→ **The problem**:
Of the lines below, write out exactly those from the line with "La -6.799 -1.231 -5.311" through the line with "La -7.1 -3.189 -1.802", both included, and skip the rest.

→ **Listed records**:
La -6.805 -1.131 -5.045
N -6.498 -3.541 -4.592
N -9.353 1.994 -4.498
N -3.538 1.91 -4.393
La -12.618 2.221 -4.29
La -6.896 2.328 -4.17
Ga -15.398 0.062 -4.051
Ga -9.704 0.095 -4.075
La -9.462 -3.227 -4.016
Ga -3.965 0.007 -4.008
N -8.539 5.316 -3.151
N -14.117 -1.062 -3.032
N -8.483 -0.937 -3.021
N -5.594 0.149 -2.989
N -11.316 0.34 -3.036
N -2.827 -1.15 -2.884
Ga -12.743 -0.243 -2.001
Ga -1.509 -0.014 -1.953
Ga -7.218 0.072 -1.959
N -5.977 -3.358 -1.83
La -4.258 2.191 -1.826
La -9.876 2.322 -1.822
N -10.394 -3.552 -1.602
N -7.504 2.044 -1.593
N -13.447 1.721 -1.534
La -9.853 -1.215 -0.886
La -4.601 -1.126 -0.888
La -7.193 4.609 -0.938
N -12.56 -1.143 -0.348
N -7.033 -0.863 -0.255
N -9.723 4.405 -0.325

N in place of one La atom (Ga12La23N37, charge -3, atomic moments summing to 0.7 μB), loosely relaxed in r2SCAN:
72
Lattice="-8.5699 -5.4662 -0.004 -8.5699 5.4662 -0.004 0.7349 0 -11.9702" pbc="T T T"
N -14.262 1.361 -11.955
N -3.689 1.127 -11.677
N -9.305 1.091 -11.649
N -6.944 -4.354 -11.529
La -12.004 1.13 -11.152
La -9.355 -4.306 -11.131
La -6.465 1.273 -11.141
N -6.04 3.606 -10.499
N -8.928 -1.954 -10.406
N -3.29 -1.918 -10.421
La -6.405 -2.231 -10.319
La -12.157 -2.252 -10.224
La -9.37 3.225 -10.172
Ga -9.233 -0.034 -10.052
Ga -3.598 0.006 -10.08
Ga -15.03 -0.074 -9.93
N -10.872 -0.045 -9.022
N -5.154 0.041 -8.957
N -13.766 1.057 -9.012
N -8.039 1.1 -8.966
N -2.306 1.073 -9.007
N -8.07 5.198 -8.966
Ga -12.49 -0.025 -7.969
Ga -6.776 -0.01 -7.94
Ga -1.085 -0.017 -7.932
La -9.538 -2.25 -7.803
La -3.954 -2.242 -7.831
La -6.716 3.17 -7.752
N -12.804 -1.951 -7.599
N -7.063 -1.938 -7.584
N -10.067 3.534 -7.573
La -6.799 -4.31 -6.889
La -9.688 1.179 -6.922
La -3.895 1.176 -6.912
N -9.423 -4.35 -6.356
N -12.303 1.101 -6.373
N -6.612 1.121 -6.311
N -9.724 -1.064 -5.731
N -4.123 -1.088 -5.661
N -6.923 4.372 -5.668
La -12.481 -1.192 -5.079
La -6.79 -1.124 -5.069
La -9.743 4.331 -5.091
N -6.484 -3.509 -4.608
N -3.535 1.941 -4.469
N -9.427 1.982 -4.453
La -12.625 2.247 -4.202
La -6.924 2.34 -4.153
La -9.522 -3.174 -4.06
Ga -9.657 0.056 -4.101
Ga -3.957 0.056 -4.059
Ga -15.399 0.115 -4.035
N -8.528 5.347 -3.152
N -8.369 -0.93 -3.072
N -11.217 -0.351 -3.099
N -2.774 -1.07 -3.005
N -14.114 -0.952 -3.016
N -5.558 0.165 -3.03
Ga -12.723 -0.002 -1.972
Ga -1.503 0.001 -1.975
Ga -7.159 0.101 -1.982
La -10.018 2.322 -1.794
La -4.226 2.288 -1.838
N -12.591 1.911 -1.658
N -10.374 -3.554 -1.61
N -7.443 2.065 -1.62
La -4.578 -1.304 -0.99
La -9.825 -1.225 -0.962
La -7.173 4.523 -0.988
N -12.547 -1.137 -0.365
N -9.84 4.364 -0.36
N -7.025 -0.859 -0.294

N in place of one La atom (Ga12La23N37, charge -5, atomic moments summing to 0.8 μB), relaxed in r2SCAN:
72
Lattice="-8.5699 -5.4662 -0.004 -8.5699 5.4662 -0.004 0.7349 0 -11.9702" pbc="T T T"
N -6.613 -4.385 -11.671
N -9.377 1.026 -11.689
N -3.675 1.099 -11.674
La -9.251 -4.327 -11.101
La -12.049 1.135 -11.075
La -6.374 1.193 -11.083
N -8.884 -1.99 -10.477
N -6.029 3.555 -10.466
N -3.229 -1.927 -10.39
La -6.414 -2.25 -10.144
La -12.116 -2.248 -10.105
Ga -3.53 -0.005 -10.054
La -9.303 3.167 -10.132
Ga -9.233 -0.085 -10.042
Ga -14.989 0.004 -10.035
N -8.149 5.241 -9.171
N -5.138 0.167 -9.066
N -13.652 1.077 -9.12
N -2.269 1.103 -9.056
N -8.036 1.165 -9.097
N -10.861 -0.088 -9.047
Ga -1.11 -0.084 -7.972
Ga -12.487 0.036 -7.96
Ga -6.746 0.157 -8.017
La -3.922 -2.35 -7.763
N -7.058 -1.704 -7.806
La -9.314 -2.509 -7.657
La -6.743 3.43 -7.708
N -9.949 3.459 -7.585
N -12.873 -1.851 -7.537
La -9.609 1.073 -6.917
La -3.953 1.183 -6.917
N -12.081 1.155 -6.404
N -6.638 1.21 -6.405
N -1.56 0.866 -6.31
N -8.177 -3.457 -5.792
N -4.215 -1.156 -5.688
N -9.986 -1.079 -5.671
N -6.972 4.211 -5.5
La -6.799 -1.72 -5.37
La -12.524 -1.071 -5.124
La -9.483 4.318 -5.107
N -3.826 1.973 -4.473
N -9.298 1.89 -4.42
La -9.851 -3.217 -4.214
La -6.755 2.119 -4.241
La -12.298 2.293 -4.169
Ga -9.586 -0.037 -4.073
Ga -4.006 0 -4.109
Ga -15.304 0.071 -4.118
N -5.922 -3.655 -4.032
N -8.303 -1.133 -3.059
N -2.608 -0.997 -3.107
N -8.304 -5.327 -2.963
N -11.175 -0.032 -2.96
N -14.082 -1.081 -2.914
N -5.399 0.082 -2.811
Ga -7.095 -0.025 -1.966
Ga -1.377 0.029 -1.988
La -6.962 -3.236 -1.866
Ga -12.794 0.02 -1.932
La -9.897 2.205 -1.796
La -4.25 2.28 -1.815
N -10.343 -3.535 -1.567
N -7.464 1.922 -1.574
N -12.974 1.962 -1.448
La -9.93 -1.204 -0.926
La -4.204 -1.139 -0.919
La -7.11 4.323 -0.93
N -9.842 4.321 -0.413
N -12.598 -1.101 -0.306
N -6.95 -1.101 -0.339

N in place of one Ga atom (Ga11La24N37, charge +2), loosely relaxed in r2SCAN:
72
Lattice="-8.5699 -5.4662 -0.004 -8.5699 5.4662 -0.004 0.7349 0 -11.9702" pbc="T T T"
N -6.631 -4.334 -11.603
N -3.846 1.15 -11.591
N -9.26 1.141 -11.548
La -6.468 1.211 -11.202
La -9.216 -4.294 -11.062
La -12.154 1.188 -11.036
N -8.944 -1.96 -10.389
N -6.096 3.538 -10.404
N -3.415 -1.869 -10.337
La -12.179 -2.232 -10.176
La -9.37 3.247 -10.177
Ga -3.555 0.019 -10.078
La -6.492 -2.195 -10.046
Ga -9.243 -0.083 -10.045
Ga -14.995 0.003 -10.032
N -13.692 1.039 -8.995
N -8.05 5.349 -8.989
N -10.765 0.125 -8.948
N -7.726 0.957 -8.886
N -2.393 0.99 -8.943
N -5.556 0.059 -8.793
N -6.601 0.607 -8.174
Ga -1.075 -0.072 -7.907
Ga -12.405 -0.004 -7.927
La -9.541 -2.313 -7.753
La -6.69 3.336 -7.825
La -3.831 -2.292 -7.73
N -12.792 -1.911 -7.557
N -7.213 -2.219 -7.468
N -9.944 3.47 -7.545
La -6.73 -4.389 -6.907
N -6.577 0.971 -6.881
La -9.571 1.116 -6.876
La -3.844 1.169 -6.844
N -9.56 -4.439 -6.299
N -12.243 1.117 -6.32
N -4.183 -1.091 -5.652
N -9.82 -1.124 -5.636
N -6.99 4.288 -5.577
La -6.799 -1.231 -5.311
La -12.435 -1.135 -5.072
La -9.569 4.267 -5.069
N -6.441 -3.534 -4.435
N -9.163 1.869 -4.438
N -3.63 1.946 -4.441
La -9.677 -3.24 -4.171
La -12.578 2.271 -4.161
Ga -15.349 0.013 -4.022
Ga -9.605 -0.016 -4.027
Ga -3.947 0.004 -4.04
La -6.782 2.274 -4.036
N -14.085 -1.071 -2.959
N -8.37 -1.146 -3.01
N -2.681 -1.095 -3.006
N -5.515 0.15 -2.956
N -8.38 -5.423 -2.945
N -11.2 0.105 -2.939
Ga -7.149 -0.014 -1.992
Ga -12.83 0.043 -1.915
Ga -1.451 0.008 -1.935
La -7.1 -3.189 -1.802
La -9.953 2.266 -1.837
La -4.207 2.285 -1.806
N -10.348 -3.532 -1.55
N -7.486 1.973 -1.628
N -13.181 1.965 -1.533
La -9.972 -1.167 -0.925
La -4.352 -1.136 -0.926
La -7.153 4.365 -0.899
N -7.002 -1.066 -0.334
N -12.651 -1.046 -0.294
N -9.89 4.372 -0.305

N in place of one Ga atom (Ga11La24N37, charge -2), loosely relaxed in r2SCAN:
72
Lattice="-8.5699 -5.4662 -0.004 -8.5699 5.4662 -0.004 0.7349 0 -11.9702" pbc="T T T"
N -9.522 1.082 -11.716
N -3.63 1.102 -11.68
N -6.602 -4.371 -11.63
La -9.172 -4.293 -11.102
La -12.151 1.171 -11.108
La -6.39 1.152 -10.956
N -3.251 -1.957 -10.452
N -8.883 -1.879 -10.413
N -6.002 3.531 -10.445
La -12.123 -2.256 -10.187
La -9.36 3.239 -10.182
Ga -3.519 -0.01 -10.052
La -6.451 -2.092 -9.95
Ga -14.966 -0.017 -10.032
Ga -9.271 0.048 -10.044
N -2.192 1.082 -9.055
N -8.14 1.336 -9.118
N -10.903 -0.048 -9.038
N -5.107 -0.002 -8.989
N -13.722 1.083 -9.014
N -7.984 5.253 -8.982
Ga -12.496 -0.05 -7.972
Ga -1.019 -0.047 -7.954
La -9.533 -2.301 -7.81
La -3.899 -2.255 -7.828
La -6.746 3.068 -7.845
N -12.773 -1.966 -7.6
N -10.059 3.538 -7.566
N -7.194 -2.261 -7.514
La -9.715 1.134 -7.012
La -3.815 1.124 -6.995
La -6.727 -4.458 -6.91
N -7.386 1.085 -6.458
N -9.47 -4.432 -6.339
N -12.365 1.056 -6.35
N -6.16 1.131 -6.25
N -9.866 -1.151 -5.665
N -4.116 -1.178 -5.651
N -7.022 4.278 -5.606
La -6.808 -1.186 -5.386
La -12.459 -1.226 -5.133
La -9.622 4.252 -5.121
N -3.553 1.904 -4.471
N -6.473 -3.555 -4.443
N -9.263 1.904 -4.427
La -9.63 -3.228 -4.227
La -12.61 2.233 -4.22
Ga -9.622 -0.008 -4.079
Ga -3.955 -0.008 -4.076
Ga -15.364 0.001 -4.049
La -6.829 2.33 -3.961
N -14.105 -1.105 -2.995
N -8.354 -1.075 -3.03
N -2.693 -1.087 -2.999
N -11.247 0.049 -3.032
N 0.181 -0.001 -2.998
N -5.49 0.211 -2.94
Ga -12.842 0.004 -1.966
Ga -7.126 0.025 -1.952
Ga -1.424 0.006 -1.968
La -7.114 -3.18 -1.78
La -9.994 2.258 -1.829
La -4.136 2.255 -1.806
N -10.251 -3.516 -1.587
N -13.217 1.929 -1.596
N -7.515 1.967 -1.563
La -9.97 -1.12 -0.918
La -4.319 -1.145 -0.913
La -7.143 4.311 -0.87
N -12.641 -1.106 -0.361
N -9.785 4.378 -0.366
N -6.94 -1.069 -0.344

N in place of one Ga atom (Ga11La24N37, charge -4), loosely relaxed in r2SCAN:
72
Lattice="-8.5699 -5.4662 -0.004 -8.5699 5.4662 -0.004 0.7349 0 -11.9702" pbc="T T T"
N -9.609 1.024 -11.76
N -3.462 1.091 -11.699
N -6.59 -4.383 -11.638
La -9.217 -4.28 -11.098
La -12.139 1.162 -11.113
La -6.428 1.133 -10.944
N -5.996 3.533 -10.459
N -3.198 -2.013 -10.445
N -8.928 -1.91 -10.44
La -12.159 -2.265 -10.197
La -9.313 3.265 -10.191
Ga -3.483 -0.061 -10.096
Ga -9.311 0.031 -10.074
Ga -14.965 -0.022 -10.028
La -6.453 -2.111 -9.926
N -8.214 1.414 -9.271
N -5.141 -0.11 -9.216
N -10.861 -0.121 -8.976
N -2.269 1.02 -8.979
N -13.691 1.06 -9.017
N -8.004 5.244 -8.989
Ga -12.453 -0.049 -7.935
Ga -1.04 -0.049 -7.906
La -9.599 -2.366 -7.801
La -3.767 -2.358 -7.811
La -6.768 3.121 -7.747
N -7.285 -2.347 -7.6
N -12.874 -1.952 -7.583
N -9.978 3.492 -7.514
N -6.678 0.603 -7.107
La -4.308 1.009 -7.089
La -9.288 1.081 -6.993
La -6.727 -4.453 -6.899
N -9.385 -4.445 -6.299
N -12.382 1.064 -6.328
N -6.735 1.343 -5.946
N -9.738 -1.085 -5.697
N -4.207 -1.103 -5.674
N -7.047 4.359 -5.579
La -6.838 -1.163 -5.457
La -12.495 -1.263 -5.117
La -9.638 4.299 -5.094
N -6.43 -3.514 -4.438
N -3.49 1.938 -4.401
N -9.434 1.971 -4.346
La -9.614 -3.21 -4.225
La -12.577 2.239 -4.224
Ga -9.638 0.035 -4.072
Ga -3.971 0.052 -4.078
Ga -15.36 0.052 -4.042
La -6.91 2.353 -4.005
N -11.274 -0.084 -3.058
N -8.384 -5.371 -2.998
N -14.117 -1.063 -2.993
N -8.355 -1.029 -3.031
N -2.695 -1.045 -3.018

→ **Written reply**:
La -6.799 -1.231 -5.311
La -12.435 -1.135 -5.072
La -9.569 4.267 -5.069
N -6.441 -3.534 -4.435
N -9.163 1.869 -4.438
N -3.63 1.946 -4.441
La -9.677 -3.24 -4.171
La -12.578 2.271 -4.161
Ga -15.349 0.013 -4.022
Ga -9.605 -0.016 -4.027
Ga -3.947 0.004 -4.04
La -6.782 2.274 -4.036
N -14.085 -1.071 -2.959
N -8.37 -1.146 -3.01
N -2.681 -1.095 -3.006
N -5.515 0.15 -2.956
N -8.38 -5.423 -2.945
N -11.2 0.105 -2.939
Ga -7.149 -0.014 -1.992
Ga -12.83 0.043 -1.915
Ga -1.451 0.008 -1.935
La -7.1 -3.189 -1.802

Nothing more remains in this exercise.